#### Task statement
Print this span of the material below exactly: the line with "N 9.284 13.576 3.472", the line with "N 0.543 5.982 9.586", and every line between them, but nothing else.

#### Data shown
Relaxed point defects in HgW7N28Si14 (P-6)

Each is one defect in a periodic cell, named by the atoms that it adds and removes. Nearby atoms may have rearranged, and its site needn't be the most stable one. Unless it was free, the lattice is the bulk crystal's, which may come from another functional.

N in place of one Si atom (Hg3N85Si41W21, charge +1), loosely relaxed in r2SCAN+rVV10:
150
Lattice="0 0 13.0496 11.4785 6.6271 0 0 13.2543 0" pbc="T T T"
W 2.176 1.89 0.037
W 4.361 3.782 0.016
W 1.636 4.726 0.026
W 3.826 6.621 0.007
W 1.091 7.561 0.005
W 6.016 8.513 0
W 3.281 9.458 -0.001
W 10.939 9.456 0.034
W 8.199 10.404 0.004
W 5.463 11.352 0.007
W 10.386 12.296 0.017
W 7.643 13.243 0.009
W 4.907 14.194 0.006
W 7.091 16.085 0.002
N 4.929 5.367 1.249
N 9.83 6.284 1.208
N 7.119 7.251 1.238
N 1.637 9.149 1.245
N 9.296 9.138 1.239
N 3.819 11.04 1.25
N 1.081 11.962 1.212
N 3.267 13.876 1.244
N 10.924 13.885 1.248
N 8.187 14.826 1.249
N 10.375 16.711 1.231
N 7.649 17.668 1.242
N 0.525 1.52 1.319
N 2.726 3.478 1.281
N 0.004 4.42 1.282
N 2.188 6.315 1.261
N 4.377 8.205 1.25
N 6.567 10.087 1.257
N 8.739 11.984 1.258
N 5.994 12.933 1.261
N 5.455 15.777 1.257
N 0.449 1.306 2.744
Si 9.863 6.264 2.936
Si 1.045 11.966 2.939
Si 4.94 5.394 2.99
Si 2.193 6.332 3.009
Si 7.145 7.276 2.976
Si 4.389 8.226 2.991
Si 1.635 9.161 2.989
Si 9.405 9.168 2.959
Si 6.595 10.097 2.999
Si 3.819 11.066 2.989
Si 8.747 11.99 3
Si 5.97 12.951 3.003
Si 10.927 13.894 2.991
Si 3.195 13.964 2.965
Si 8.178 14.823 2.989
Si 5.443 15.793 3
Si 10.366 16.695 2.971
Si 7.655 17.671 2.986
Si 2.691 3.523 3.055
Si 0.056 4.43 3.055
N 10.596 7.835 3.292
N 1.434 13.652 3.295
N 10.915 18.262 3.449
N 3.806 2.235 3.486
N 6.02 4.116 3.476
N 3.324 5.108 3.48
N 8.234 6.004 3.463
N 0.549 6.058 3.488
N 5.506 6.975 3.464
N 2.746 7.924 3.474
N 7.744 8.833 3.468
N 4.937 9.806 3.478
N 9.858 10.744 3.485
N 2.17 10.759 3.47
N 7.091 11.69 3.48
N 4.293 12.669 3.477
N 9.284 13.576 3.472
N 6.536 14.524 3.478
N 11.474 15.472 3.471
N 8.734 16.4 3.471
N 1.159 3.352 3.663
Hg 0.027 0.228 6.422
Hg 3.825 6.626 6.52
Hg 7.665 13.266 6.529
N 1.086 3.144 9.594
N 6.003 4.092 9.572
N 3.272 5.035 9.592
N 0.543 5.982 9.586
N 8.193 5.985 9.561
N 5.463 6.932 9.58
N 2.73 7.876 9.582
N 10.384 7.882 9.582
N 7.652 8.829 9.576
N 4.918 9.772 9.573
N 2.184 10.716 9.565
N 9.836 10.723 9.582
N 7.101 11.669 9.587
N 4.366 12.616 9.577
N 1.633 13.562 9.582
N 9.287 13.561 9.585
N 6.548 14.509 9.585
N 11.475 15.448 9.569
N 3.816 15.456 9.582
N 8.737 16.397 9.565
N 10.927 18.288 9.561
Si 9.834 6.299 10.043
Si 1.089 11.978 10.045
Si 10.379 16.71 10.046
Si 7.644 17.661 10.05
Si 0.542 1.568 10.079
Si 2.725 3.46 10.081
Si 4.913 5.354 10.066
Si 2.181 6.299 10.074
Si 7.104 7.249 10.055
Si 4.37 8.195 10.063
Si 1.636 9.138 10.056
Si 9.292 9.146 10.065
Si 6.556 10.089 10.065
Si 3.823 11.035 10.057
Si 11.474 11.035 10.08
Si 8.742 11.983 10.072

#### Result of this exercise
N 9.284 13.576 3.472
N 6.536 14.524 3.478
N 11.474 15.472 3.471
N 8.734 16.4 3.471
N 1.159 3.352 3.663
Hg 0.027 0.228 6.422
Hg 3.825 6.626 6.52
Hg 7.665 13.266 6.529
N 1.086 3.144 9.594
N 6.003 4.092 9.572
N 3.272 5.035 9.592
N 0.543 5.982 9.586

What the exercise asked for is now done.